## Directions for this task
Below are some records. Return exactly the lines from the one with "Li2 S3 Si1 [Cmc2₁]" to the one with "Co3 Fe4 [R3̄m]", and nothing else.

## Material supplied
★ ★ ★ ★

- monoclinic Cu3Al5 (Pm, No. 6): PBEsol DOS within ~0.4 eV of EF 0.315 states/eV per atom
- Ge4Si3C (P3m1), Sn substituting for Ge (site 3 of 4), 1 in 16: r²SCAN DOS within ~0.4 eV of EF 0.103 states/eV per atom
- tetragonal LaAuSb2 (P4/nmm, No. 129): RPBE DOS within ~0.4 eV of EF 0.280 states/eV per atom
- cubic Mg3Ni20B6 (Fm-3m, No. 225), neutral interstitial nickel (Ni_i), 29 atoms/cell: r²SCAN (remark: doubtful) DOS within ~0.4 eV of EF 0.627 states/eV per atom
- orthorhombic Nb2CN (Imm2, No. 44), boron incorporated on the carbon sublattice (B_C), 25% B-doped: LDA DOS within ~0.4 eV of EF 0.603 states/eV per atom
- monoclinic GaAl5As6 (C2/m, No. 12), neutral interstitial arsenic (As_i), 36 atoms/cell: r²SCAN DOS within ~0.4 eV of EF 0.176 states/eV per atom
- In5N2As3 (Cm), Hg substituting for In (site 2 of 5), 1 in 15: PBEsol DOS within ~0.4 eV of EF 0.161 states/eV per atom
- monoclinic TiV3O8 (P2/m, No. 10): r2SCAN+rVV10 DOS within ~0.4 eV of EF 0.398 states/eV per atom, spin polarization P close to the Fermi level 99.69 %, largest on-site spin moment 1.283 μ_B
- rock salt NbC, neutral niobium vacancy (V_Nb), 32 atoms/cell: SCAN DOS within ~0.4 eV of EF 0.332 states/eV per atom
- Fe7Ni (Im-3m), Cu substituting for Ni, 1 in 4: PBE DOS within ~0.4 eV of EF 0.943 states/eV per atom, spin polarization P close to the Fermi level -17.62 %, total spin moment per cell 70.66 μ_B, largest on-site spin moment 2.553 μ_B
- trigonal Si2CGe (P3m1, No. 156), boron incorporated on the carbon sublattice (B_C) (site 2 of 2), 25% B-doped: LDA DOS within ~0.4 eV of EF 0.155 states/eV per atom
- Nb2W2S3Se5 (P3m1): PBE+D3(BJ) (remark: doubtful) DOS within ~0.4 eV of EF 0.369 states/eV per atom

★ ★ ★ ★

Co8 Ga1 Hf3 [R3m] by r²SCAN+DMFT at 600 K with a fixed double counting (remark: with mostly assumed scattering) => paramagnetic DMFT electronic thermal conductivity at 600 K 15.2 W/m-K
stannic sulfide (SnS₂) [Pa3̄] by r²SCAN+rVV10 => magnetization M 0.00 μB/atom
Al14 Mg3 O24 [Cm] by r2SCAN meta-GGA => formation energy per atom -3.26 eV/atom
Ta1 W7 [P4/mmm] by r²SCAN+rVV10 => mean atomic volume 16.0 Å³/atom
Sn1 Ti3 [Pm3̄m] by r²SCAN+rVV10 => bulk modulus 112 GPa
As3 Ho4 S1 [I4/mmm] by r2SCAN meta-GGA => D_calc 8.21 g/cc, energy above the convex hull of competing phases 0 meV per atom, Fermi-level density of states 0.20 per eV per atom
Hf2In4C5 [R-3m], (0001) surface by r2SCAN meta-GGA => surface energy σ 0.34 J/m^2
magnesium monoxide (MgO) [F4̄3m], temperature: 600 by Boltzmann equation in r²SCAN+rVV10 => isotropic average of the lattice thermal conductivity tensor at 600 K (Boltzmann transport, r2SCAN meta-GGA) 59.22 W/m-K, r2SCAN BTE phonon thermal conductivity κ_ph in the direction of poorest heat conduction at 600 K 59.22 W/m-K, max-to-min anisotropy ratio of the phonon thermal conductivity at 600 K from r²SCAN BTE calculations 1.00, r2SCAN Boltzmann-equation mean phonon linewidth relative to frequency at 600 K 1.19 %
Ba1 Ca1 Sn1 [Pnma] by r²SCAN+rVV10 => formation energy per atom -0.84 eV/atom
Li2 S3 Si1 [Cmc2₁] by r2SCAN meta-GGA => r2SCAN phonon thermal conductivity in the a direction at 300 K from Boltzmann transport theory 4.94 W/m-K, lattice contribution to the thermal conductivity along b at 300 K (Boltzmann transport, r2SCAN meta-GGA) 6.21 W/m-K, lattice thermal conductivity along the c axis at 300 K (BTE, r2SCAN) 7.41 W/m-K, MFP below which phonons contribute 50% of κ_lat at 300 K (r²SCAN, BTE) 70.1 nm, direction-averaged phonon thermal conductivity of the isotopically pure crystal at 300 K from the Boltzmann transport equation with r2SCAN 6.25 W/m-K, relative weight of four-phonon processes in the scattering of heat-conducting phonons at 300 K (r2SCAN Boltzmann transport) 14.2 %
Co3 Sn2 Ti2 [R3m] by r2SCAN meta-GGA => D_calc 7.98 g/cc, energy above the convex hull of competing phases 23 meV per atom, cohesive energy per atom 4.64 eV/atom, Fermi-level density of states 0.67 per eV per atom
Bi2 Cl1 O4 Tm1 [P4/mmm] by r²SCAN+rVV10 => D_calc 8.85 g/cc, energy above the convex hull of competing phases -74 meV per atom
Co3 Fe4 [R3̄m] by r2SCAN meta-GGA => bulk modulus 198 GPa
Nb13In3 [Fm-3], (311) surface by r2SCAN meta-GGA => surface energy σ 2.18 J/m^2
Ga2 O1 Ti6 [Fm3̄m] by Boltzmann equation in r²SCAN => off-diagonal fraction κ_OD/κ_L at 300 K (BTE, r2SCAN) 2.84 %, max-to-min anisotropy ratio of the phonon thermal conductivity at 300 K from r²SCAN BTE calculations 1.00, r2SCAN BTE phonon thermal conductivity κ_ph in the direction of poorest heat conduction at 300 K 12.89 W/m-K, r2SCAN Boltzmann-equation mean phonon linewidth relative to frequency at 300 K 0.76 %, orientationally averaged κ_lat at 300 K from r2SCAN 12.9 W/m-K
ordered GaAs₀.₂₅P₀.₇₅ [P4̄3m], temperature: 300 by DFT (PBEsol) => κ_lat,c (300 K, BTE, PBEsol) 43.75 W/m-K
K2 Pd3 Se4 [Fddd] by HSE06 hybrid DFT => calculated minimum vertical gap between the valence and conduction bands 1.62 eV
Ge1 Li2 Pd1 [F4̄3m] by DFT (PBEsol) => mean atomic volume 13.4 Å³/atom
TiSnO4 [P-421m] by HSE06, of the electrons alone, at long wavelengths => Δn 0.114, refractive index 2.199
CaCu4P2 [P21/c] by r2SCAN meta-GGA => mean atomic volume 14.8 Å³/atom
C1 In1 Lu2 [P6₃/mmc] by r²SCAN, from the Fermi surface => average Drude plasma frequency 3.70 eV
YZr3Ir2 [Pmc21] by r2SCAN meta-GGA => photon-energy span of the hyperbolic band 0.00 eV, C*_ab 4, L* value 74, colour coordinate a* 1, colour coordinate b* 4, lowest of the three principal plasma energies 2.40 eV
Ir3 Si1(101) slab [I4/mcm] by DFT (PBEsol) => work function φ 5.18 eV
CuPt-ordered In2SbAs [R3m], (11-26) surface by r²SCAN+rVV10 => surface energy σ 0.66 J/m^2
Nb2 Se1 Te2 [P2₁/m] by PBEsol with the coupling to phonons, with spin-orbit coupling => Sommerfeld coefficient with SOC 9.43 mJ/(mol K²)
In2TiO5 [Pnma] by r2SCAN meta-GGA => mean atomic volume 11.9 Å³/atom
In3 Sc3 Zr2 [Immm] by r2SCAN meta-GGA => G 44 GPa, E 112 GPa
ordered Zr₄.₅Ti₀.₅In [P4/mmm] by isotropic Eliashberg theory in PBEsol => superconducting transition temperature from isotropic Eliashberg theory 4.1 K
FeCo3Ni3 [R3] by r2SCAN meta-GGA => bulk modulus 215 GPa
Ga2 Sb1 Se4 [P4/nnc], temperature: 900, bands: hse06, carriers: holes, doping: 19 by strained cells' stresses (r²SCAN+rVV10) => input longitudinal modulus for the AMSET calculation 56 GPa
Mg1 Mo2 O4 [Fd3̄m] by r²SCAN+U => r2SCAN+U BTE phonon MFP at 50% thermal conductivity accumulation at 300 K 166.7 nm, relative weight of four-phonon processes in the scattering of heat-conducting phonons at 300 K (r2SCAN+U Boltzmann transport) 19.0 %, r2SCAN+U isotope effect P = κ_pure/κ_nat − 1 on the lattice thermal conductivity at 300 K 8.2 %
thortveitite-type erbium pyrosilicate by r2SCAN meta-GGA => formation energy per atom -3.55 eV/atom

★ ★ ★ ★

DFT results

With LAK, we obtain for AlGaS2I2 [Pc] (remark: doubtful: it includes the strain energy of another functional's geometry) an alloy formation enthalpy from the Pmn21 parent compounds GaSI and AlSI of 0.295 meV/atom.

★ ★ ★ ★

## Response area
Li2 S3 Si1 [Cmc2₁] by r2SCAN meta-GGA => r2SCAN phonon thermal conductivity in the a direction at 300 K from Boltzmann transport theory 4.94 W/m-K, lattice contribution to the thermal conductivity along b at 300 K (Boltzmann transport, r2SCAN meta-GGA) 6.21 W/m-K, lattice thermal conductivity along the c axis at 300 K (BTE, r2SCAN) 7.41 W/m-K, MFP below which phonons contribute 50% of κ_lat at 300 K (r²SCAN, BTE) 70.1 nm, direction-averaged phonon thermal conductivity of the isotopically pure crystal at 300 K from the Boltzmann transport equation with r2SCAN 6.25 W/m-K, relative weight of four-phonon processes in the scattering of heat-conducting phonons at 300 K (r2SCAN Boltzmann transport) 14.2 %
Co3 Sn2 Ti2 [R3m] by r2SCAN meta-GGA => D_calc 7.98 g/cc, energy above the convex hull of competing phases 23 meV per atom, cohesive energy per atom 4.64 eV/atom, Fermi-level density of states 0.67 per eV per atom
Bi2 Cl1 O4 Tm1 [P4/mmm] by r²SCAN+rVV10 => D_calc 8.85 g/cc, energy above the convex hull of competing phases -74 meV per atom
Co3 Fe4 [R3̄m] by r2SCAN meta-GGA => bulk modulus 198 GPa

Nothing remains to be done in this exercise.